WHAT IS BEING ASKED
Keep only the lines that hold the string "parent", filtering out the rest of the entries below.

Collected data
━━━━━━━━━━━━━━━━

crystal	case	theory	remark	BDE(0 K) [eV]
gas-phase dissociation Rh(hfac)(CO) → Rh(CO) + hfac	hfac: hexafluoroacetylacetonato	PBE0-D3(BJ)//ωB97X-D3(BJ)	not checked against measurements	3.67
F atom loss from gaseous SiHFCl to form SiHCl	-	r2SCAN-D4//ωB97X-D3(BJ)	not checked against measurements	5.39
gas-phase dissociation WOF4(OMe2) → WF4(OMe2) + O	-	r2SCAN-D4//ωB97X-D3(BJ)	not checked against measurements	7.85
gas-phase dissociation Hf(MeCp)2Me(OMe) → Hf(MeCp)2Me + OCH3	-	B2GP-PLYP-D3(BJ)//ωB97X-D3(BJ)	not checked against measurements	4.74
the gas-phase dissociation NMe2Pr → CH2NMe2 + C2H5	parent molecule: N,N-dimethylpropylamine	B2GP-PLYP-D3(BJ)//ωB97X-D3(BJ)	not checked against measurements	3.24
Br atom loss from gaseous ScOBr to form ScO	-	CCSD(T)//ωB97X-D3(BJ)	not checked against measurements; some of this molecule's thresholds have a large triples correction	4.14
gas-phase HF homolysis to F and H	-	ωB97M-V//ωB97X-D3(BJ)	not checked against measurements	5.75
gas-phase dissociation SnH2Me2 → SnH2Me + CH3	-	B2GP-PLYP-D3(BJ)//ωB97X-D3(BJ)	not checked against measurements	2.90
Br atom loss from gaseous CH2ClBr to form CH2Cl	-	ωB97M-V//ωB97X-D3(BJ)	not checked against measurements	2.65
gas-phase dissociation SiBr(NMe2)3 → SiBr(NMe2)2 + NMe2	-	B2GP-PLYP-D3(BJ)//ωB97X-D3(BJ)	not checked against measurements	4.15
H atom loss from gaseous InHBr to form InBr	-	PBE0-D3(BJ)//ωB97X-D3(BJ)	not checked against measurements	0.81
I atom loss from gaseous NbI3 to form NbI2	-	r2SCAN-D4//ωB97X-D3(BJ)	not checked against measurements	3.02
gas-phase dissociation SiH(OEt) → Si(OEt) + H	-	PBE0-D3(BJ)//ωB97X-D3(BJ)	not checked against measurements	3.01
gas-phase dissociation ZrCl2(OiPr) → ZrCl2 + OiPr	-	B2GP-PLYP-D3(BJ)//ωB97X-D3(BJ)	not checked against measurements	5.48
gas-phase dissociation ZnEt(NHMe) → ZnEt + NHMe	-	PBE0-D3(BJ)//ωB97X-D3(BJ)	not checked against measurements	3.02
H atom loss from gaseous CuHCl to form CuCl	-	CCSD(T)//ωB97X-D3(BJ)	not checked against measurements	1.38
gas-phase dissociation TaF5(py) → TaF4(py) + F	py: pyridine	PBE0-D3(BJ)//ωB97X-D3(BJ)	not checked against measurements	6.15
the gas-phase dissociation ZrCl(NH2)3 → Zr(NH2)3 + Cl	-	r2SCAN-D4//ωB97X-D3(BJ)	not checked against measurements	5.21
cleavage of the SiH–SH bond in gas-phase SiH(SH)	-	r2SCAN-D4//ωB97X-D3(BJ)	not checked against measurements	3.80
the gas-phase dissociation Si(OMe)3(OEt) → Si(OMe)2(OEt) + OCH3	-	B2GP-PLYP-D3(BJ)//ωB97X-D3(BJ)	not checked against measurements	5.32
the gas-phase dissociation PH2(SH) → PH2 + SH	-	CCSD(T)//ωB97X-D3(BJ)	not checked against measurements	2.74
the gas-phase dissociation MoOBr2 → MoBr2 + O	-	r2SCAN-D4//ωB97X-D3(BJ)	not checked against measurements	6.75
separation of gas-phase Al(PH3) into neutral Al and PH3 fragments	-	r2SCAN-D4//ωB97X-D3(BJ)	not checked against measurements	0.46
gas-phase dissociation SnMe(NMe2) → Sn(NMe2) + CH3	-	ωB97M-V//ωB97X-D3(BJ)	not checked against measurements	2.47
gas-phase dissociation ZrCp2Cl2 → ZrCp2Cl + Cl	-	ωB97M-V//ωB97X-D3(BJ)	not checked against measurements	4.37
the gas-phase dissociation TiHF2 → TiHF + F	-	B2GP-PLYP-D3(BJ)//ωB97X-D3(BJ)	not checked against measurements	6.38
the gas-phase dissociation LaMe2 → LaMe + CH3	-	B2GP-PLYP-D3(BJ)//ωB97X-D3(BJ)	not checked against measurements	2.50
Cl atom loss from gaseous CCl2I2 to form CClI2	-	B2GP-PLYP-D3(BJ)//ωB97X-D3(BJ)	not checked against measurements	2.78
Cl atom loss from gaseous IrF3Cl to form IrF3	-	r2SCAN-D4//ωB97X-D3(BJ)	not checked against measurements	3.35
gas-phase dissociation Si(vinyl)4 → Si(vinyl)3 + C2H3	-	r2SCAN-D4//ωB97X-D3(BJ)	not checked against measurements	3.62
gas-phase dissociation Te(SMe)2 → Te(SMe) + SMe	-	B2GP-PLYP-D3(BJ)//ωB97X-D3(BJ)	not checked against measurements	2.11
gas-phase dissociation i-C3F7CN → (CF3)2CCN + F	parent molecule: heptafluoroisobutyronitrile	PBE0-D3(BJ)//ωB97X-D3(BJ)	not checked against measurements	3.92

━━━━━━━━━━━━━━━━

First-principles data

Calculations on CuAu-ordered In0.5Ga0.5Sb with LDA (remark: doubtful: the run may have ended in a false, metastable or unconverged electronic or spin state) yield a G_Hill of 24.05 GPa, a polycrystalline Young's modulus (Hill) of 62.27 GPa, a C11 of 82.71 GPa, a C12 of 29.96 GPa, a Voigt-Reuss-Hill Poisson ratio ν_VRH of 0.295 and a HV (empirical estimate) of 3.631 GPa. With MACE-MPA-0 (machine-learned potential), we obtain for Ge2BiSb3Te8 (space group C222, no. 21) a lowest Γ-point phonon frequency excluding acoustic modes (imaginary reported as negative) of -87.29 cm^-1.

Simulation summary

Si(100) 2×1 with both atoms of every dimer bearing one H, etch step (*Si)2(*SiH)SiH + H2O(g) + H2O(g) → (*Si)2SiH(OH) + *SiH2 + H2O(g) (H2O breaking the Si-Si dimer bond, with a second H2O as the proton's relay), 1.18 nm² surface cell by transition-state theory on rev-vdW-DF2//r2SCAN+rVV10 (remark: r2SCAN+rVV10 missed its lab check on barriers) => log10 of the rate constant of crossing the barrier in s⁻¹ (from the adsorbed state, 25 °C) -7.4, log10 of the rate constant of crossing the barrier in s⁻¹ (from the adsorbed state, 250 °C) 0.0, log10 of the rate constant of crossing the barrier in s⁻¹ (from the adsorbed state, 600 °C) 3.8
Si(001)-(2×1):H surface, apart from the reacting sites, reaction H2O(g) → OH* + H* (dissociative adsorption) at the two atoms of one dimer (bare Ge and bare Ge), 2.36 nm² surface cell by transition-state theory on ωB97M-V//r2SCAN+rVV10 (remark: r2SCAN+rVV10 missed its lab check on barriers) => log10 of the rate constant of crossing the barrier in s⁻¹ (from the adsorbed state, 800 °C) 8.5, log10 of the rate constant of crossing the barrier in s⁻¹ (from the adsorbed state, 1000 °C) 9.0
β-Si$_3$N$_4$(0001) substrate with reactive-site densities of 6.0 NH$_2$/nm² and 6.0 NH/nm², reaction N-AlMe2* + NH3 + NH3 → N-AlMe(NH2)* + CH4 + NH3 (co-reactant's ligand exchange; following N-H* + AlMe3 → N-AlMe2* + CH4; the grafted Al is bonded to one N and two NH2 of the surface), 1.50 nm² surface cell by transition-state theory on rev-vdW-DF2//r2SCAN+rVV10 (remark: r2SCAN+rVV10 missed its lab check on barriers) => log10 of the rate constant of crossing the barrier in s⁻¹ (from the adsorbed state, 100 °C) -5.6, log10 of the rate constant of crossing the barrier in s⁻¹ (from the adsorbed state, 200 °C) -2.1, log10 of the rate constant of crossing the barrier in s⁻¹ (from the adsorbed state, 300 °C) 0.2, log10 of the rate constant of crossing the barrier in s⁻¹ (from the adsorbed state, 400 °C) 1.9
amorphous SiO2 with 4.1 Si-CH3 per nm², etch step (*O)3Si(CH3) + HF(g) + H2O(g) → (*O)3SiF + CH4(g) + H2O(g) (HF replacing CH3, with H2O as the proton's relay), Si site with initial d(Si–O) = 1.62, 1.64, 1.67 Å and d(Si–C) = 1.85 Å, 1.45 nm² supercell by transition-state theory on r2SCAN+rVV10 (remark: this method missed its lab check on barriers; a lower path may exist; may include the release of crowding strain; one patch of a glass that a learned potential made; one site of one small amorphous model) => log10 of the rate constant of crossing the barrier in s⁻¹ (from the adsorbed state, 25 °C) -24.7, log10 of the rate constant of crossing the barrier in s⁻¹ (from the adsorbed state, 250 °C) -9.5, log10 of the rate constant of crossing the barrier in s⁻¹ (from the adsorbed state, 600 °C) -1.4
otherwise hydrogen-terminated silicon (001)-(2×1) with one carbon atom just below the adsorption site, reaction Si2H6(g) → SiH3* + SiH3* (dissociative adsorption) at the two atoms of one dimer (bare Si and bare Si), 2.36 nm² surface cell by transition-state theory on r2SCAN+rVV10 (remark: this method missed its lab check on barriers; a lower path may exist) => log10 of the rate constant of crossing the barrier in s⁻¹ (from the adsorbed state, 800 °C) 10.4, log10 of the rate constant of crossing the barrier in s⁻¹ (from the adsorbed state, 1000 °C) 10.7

━━━━━━━━━━━━━━━━

SOLUTION
the gas-phase dissociation NMe2Pr → CH2NMe2 + C2H5	parent molecule: N,N-dimethylpropylamine	B2GP-PLYP-D3(BJ)//ωB97X-D3(BJ)	not checked against measurements	3.24
gas-phase dissociation i-C3F7CN → (CF3)2CCN + F	parent molecule: heptafluoroisobutyronitrile	PBE0-D3(BJ)//ωB97X-D3(BJ)	not checked against measurements	3.92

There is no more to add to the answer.